● **Work instruction**
Only a number is expected: how many lines in the data below contain the word "PBEsol".
*** Opening of Data to examine ***
{"formula": "tetragonal PuPt2Si2", "sg": "No. 129", "case": "(100) slab, 8.4 Å film", "xc": "r2SCAN meta-GGA", "remark": "not the ground state", "density of states within about 0.2 eV of the Fermi level [states/eV per atom]": 0.673, "spin polarisation near the Fermi level [%]": 57.61, "largest spin moment on one atom [μB]": 5.170}
{"formula": "cubic Mg2RhAu", "sg": "No. 225", "xc": "DFT (PBEsol)", "density of states within about 0.2 eV of the Fermi level [states/eV per atom]": 0.486, "mean Fermi velocity [10⁵ m/s]": 5.982}
{"formula": "MnPt2Cu6", "sg": "C2/m", "case": "(100) surface, 15.8 Å film", "xc": "DFT-LDA", "remark": "not the ground state", "density of states within about 0.2 eV of the Fermi level [states/eV per atom]": 0.426, "spin polarisation near the Fermi level [%]": -9.07, "largest spin moment on one atom [μB]": 3.495}
{"formula": "tetragonal Sr2PdIn2Sn4", "sg": "No. 139", "xc": "r2SCAN meta-GGA", "density of states within about 0.2 eV of the Fermi level [states/eV per atom]": 0.515}
{"formula": "Sr2PtI", "sg": "P21/m", "case": "(001) surface, 9.0 Å film", "xc": "HSE06 hybrid DFT", "density of states within about 0.2 eV of the Fermi level [states/eV per atom]": 0.277}
{"formula": "hexagonal Cu3Sn2Bi", "sg": "No. 194", "case": "(10-10) slab, 7.3 Å film", "xc": "r2SCAN meta-GGA", "density of states within about 0.2 eV of the Fermi level [states/eV per atom]": 0.420}
{"formula": "tetragonal Sc3Ru2Au", "sg": "No. 123", "case": "(101) slab, 12.3 Å film", "xc": "r2SCAN+SOC", "density of states within about 0.2 eV of the Fermi level [states/eV per atom]": 0.491}
{"formula": "4H hexagonal silver", "case": "(11-20) slab, 5.7 Å film", "xc": "DFT (PBEsol)", "remark": "doubtful", "density of states within about 0.2 eV of the Fermi level [states/eV per atom]": 0.435}
{"formula": "trigonal Zr3MoAl2N2", "sg": "No. 156", "case": "(11-20) slab, 4.8 Å film", "xc": "r2SCAN+D3(BJ)-ATM", "density of states within about 0.2 eV of the Fermi level [states/eV per atom]": 0.526}
{"formula": "tetragonal WCrB2", "sg": "No. 109", "case": "(100) slab, 4.5 Å film", "xc": "DFT (PBEsol)", "density of states within about 0.2 eV of the Fermi level [states/eV per atom]": 0.709, "spin polarisation near the Fermi level [%]": -3.39, "largest spin moment on one atom [μB]": 0.986}
{"formula": "hexagonal Zr3Pt2AuAl3", "sg": "No. 189", "case": "(10-10) slab, 5.9 Å film", "xc": "SOGGA", "density of states within about 0.2 eV of the Fermi level [states/eV per atom]": 0.704}
{"formula": "nickel monosilicide", "case": "(001) slab, about 8 Å thick, with Co for the outermost Ni", "xc": "r2SCAN meta-GGA", "density of states within about 0.2 eV of the Fermi level [states/eV per atom]": 0.387}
*** Close of Data to examine ***
● **Answer**
3